Task details:
Transcribe exactly everything in the data below from the line containing "dielectric constant 5.05" down to the line containing "CsLiZnGeP₄ (#82) was", both lines included and nothing further.

Dataset records:
|---|

ML estimates for possibly hypothetical materials:

* AgRhScDy [#216]: ML-r²SCAN (remark: 4f levels left out) estimated E<sub>gap</sub> 0.00 eV
* Tm2CoCrO6 [P21/c]: ML-HSE electronic dielectric constant 5.05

Machine-learning estimates for known or invented materials (not simulated directly):

NaGeSbO₅ (#15) was studied in ML-r2SCAN shifted to the HSE06 gap, where its linear absorption coefficient (direct transitions, 589 nm) equals 0.0 per μm.

CsLiZnGeP₄ (#82) was studied in ML-r2SCAN+rVV10 shifted to the HSE06 gap, where its linear absorption coefficient (direct transitions, 589 nm) equals 0.3 per μm.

# Approximate values from a learned model for possibly hypothetical materials

We ran ML-r2SCAN+rVV10 on amorphous Ge0.49Se0.22S0.19As0.1 (remark: a learned potential made the glass) and found that its density is 4.42 g/cm³. We ran ML-r2SCAN+rVV10 on C2F7O8P2Yb (space group Pm) and found that its shear modulus is 12.1 GPa. We ran ML-RPBE on the (110) surface of TlMgGa4O8 (space group F-43m) and found that its adsorption energy of H by RPBE is -1.04 eV. We ran ML-r²SCAN on Ti2RuO6 (space group P42/mnm) and found that its mean lattice thermal conductivity with one isotope of each element at 300 K by the Boltzmann equation in r2SCAN is 7.0 W/(m K). When In2Mg2Se5 (space group P-3m1) is calculated with ML-r²SCAN, the electronic permittivity by r2SCAN is 6.28. We ran ML-r²SCAN on Al6Ra4O13 (space group I-43m) and found that its bulk modulus is 90 GPa. We ran ML-HSE on C16H28N2O4 (space group P-1) and found that its predicted band gap is 5.25 eV. When the (10-10) surface of Y2ZrO (space group P63/mmc) is calculated with ML-r²SCAN, the surface energy is 1.12 J/m2. When a (0001) slab of Ta4AlS8 (space group P63/mmc) is calculated with an ML model of the study of adsorption in HSE06+D4 (starting from r2SCAN's structures), the adsorption energy of CO by HSE06+D4 is -1.22 eV. When CoAl(110) on Si2N2O(110) (sinoite structure) is calculated with ML-r2SCAN+rVV10 with HSE06 band edges, the electron barrier is 4.08 eV. When Ti2YNaGe2O10 (space group C2) is calculated with ML-r²SCAN, the electron effective mass is 2.27 m_e. We ran an ML model of a dielectric-dependent hybrid+SOC on the SrSnO3/Bi0.5Y0.5ScO3 heterojunction (substrate: K0.5Ag0.5NbO3(001)) (remark: this method failed a lab check) and found that its electron barrier from the first layer into the second is 1.40 eV. We ran ML-r²SCAN on a (001) slab of SnLi3As7 (space group P21/m) (from the bulk band edges) and found that its ionization potential is 4.19 eV. When a neutral Fe vacancy in Fe3O3S (space group R-3) (Fe-rich) is calculated with ML-r²SCAN, the formation energy is 1.09 eV. When Ni3Co3Cr2 (space group Pmmm) is calculated with ML-r²SCAN, the predicted band gap is 0.00 eV. We ran ML-HSE on LaAcO2Se (space group Cmc21) and found that its static dielectric constant is 16.8.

Compound, Symmetry, Method, Wavelength (dip in reflectance) [nm]
K4PaPu3S8 (potassium protactinium plutonium sulfide), #166, ML-r2SCAN meta-GGA, 615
crystal, space group, functional, absorption cross section per unit volume of a small sphere in water from 400 to 700 nm [μm²/μm³]
tetragonal B4GdRh4, No. 137, ML-r²SCAN, 14.4
YbPtAl2, Cmcm, ML-r²SCAN, 20.4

Machine-learning estimates for possibly hypothetical materials (not first-principles results)

Within ML-r2SCAN+rVV10, Ag2MgGeS4 in I-42m, No. 121 (at 300 K) is found to have a lattice thermal diffusivity (D_lat) of 0.59 mm²/s. Within ML-DFT (r2SCAN), Al6Ga4Ni5Au5 in Cmcm, No. 63 is found to have an absorption cross section per unit volume of a small sphere in water from 700 to 1350 nm of 4.68 μm²/μm³. Within ML-r2SCAN + spin-orbit coupling, BeGeSe2 in R3m, No. 160 is found to have a band gap Eg including spin-orbit coupling (r2SCAN) of 1.11 eV. Within ML-DFT (r2SCAN), SrCuBSeF8 in Fmm2, No. 42 is found to have an estimated direct gap Eg^dir of 1.78 eV. Within ML-r2SCAN+U, Li2MnV(PO4)2 in P2_1/m, No. 11 is found to have a saturation magnetisation μ_0M_s of 0.002 T. Within ML-DFT (r2SCAN), Ca5Ti8Zn4InAu2 in Cmmm, No. 65 is found to have a 12 component of the elastic stiffness tensor in Voigt notation of 40 GPa. Within ML-r2SCAN+rVV10, CaGeTe2 in P2_1/m, No. 11 is found to have an energy difference between the first and second conduction bands of 0.14 eV. SrY7Al3In4Cu18Rh2 in P2/m was studied in ML-DFT (r2SCAN), where its product of resistivity and electron mean free path along the least favourable axis equals 32.0 ×10⁻¹⁶ Ω m². Within ML-DFT (r2SCAN), Ba2Zn2SnSi in P4mm, No. 99 is found to have a T_lum (film thickness 10 nm) of 19.1 %. ZrRe5B2 in Immm, No. 71 was studied in ML-DFT (r2SCAN), where its plasmonic quality factor −ε1/ε2 at 633 nm equals 0.01. Within ML-r2SCAN+rVV10, CuZn(110) on HfGeO4(112) (scheelite structure) (remark: this method failed a lab check) is found to have an equilibrium wetting angle θeq of 89 °. Within ML-r2SCAN+rVV10, Sr2MgAsN in Imma, No. 74 is found to have a bulk modulus of 58 GPa. Within ML-r2SCAN+rVV10, a Pd3S(001)/WSe2(0001) junction is found to have an interface dipole (ID) of 0.30 eV. Within ML-DD-r2SCANH, sodium oxide in Cmce, No. 64 is found to have a bandgap difference (lowest direct − fundamental, DD-r2SCANH) of 0.006 eV. SrYZnIn in Amm2, No. 38 was studied in ML-DFT (r2SCAN), where its largest principal plasma frequency equals 4.13 eV. HgSO3 in P2_1, No. 4 was studied in ML-DFT (r2SCAN), where its r2SCAN band gap without spin-orbit coupling equals 3.16 eV. Hf4BeN4 in I4/m was studied in ML-DFT (r2SCAN), where its elastic anisotropy index Aᵁ equals 0.218. SrHg2S4 in P2_1/m, No. 11 was studied in ML-DFT (r2SCAN), where its Δn equals 0.444. Within ML-DFT (r2SCAN), Sr3Nb2O8 in R-3m, No. 166 is found to have a DOS effective mass m*_DOS (holes) of 6.3 m_e. TbNbPC in P4/nmm, No. 129 was studied in ML-DFT (r2SCAN), where its volume equals 16.3 Å³/atom. Within ML-r2SCAN+rVV10 with HSE06 band edges, P4/nmm SrTiN2(001) on Pbam PbZrO3(001) is found to have a conduction-band offset (SrTiN2 minus PbZrO3) of -0.61 eV. Within ML-r2SCAN+rVV10, AgMg(110) on AlF3(10−10) (rhombohedral trifluoride structure) (remark: this method failed a lab check) is found to have an equilibrium wetting angle θeq of 119 °. Within ML-r2SCAN shifted to the HSE06 gap, Ca3Al2N4 in C2/m is found to have a threshold energy for direct absorption of 1 per micrometer of 3.08 eV. Ca2Zn4ZrGe3 in P-4m2 was studied in ML-DFT (r2SCAN), where its ε2^inter(1.5 eV) equals 16.7.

|---|

Output of the exercise:
* Tm2CoCrO6 [P21/c]: ML-HSE electronic dielectric constant 5.05

Machine-learning estimates for known or invented materials (not simulated directly):

NaGeSbO₅ (#15) was studied in ML-r2SCAN shifted to the HSE06 gap, where its linear absorption coefficient (direct transitions, 589 nm) equals 0.0 per μm.

CsLiZnGeP₄ (#82) was studied in ML-r2SCAN+rVV10 shifted to the HSE06 gap, where its linear absorption coefficient (direct transitions, 589 nm) equals 0.3 per μm.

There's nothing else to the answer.